*Task goal*
Copy out all the lines in the records that include the word "functional".

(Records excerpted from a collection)
| crystal | space group | case | functional | remark | result | observed |
|---|---|---|---|---|---|---|
| Rh6SnPb | No. 65 | - | HSE06 | - | DOS near EF (about ±0.4 eV) 0.762 states/eV per atom; Hill-averaged shear modulus GH 70.58 GPa; isotropic Young's modulus in the Voigt–Reuss–Hill (VRH) scheme 191.2 GPa; ω_max(Γ) of the simulation cell 224.0 cm⁻¹; mixing energy relative to Rh3Sn and Rh3Pb in the I4/mmm structure 1.176 meV atom⁻¹; Poisson's ratio from the Hill-averaged bulk and shear moduli 0.355 | - |
| MgHg4SeTe4 | No. 44 | neutral missing Hg atom (site 4 of 4), 30-atom simulation cell | HSE06 | - | theoretical largest Eg near the Fermi energy 0.616 eV; theoretical energy separation between the highest filled and lowest empty states 0.000 eV | - |
| Sc5Pd4Ge6 | No. 12 | neutral Ne in an interstitial position, 30-atom simulation cell | BEEF-vdW | - | DOS near EF (about ±0.4 eV) 0.351 states/eV per atom | - |
| HfTaSe2Te2 | No. 12 | atomically thin sheet, thickness 1 layer | r2SCAN+D3(BJ)-ATM | doubtful | vacuum work function 4.8 eV | - |
| LiCaGaN2 | No. 14 | P-for-N substitution (site 2 of 2), site fraction 1/16 | SOGGA | doubtful: it includes the strain energy of another functional's geometry | substitutional energy 1.6 eV | - |
| YCoGe2 | No. 63 | - | r²SCAN | - | DOS near EF (about ±0.2 eV) 0.442 states/eV per atom | - |
| Ca3La3Pd4 | No. 5 | Li-for-Pd substitution (site 1 of 3), site fraction 1/12 | r²SCAN | - | unit cell dimension a 11.28 Å; b-axis lattice constant 11.62 Å; c-axis length 4.155 Å; ⟨d⟩ from the doped site to its 9 NNs 3.222 Å; volumetric strain based on volume per atom 1.597 % | - |
| ScPd2Sn | - | film, in (10-10) orientation,, thickness ≈ 12 Å, indices referred to the ordered cell, Ag substituted for the outermost Pd | HSE06 | - | theoretical energy band gap 0.0 eV | - |
| Y6Ge2SbSe3 | P-1 | - | r²SCAN | - | DOS near EF (about ±0.4 eV) 0.201 states/eV per atom | - |
| Ag4Sn | No. 87 | - | PET-MAD-S 1.6 (machine-learned potential) | - | elastic tensor component C44 21.43 GPa; Poisson's ratio from the Hill-averaged bulk and shear moduli 0.407; polycrystalline longitudinal sound velocity 3.138 km s⁻¹; transverse sound velocity vt of the polycrystalline aggregate 1.243 km s⁻¹; ΘD (elastic) 158.0 K | - |
| Sc2GeSe4 | R3m | - | r2SCAN+D3(BJ) | - | unit cell dimension a 3.803 Å; c-axis length 40.68 Å | - |
| Al3Ga5C6 | Pm | - | r²SCAN | doubtful: two programs disagree under PBEsol | average volume per atom 12 Å³/atom | - |
| PrAsO4 | I41/a | - | PBEsol+U | - | maximum site-projected spin moment 1.911 μ_B | - |
| W2Si | Fddd | (010) surface, 4.2 Å film | r2SCAN+SOC | - | DOS near EF (about ±0.2 eV) 0.588 states/eV per atom | - |
| In6AlAs6Sb | R3m | - | SevenNet-l3i5 (machine-learned potential) | - | elastic tensor component C44 18.55 GPa; Poisson's ratio from the Hill-averaged bulk and shear moduli 0.314; Vickers hardness (empirical model) 3.113 GPa | - |
| Ba2Zn3In2 | No. 12 | neutral interstitial Zn, 28-atom simulation cell | PBEsol | - | maximum change in position of a host atom 0.666 Å | - |
| LaRh2Zn5 | Immm | (010) surface, 3.7 Å film | PET-MAD-S 1.6 (machine-learned potential) | - | γ_surf 1.2 J m⁻² | - |
| Rb2SrZn2Se4 | No. 12 | - | evGW0@r2SCAN | - | theoretical energy band gap 3.3 eV | - |
| Y2Pd2In | No. 127 | Cd-for-Pd substitution, site fraction 1/12 | r²SCAN | - | substitutional energy 1.3 eV | - |
| RbCl2F | No. 8 | - | r²SCAN | - | average volume per atom 31 Å³/atom | - |
| Sn2GeSi3N8 | No. 12 | Sb-for-Si substitution (6-fold site), site fraction 1/6 | HSE06 | - | theoretical largest Eg near the Fermi energy 1.800 eV; theoretical energy separation between the highest filled and lowest empty states 0.000 eV | - |
| GdCuAl4Ge2 | No. 12 | - | HSE06 | - | magnetization M 0.9 μB per atom | - |
| NiGe | - | film, in (10-10) orientation,, approx. thickness 10 Å, Co instead of the outermost Ni | r²SCAN | - | vacuum work function 4.7 eV | - |
| InGaSe3 | No. 9 | (010) facet, thickness t = 6.0 Å | HSE06 | - | theoretical smallest direct gap 2.463 eV | - |
| GaAl3P3As | - | film, in (11-20) orientation,, thickness ≈ 10 Å, indices referred to the ordered cell, Sb substituted for the outermost As | LDA | - | EA 4.1 eV | - |
| In2AlSb3 | No. 36 | (100) facet, thickness t = 8.9 Å | r²SCAN | - | DOS near EF (about ±0.2 eV) 0.341 states/eV per atom | - |
| Ba2VN3 | No. 64 | P-for-N substitution (site 2 of 3), site fraction 1/12 | r²SCAN | - | unit cell dimension a 5.931 Å; b-axis lattice constant 11.85 Å; c-axis length 13.31 Å; mean distance between the dopant and the closest atom 2.265 Å; volumetric strain based on volume per atom 5.638 % | - |
| YNbO4 | No. 13 | (010) facet, thickness t = 5.4 Å | HSE06 | - | theoretical energy band gap 5.6 eV | bulk YNbO4 (C2/c): band gap = 4.1 eV |
| Ag2ZnSnS2Te2 | No. 42 | neutral Sn-on-Te antisite defect, 32-atom simulation cell | LDA | - | theoretical energy separation between the highest filled and lowest empty states 0.000 eV | - |
| Ta9Re2Si16 | C2 | middle pair | PBEsol | - | DOS near EF (about ±0.4 eV) 0.381 states/eV per atom; energy change ΔE on forming the pair from isolated defects -0.948 eV | - |
| Ba2SrSi3O9 | No. 166 | - | SevenNet-l3i5+D3(BJ) (machine-learned potential) | - | elastic tensor component C44 65.61 GPa; ω_max(Γ) of the simulation cell 811.0 cm⁻¹; mixing energy relative to BaSiO3 and SrSiO3 in the R-3m structure 13.87 meV atom⁻¹; Poisson's ratio from the Hill-averaged bulk and shear moduli 0.240; polycrystalline longitudinal sound velocity 6.629 km s⁻¹; transverse sound velocity vt of the polycrystalline aggregate 3.878 km s⁻¹ | - |
| C11b Cr2Al | I4/mmm | Hf substituting for Al, 1 in 9 | HSEsol | - | DOS near EF (about ±0.4 eV) 0.455 states/eV per atom | - |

*Problem solution*
| crystal | space group | case | functional | remark | result | observed |
| LiCaGaN2 | No. 14 | P-for-N substitution (site 2 of 2), site fraction 1/16 | SOGGA | doubtful: it includes the strain energy of another functional's geometry | substitutional energy 1.6 eV | - |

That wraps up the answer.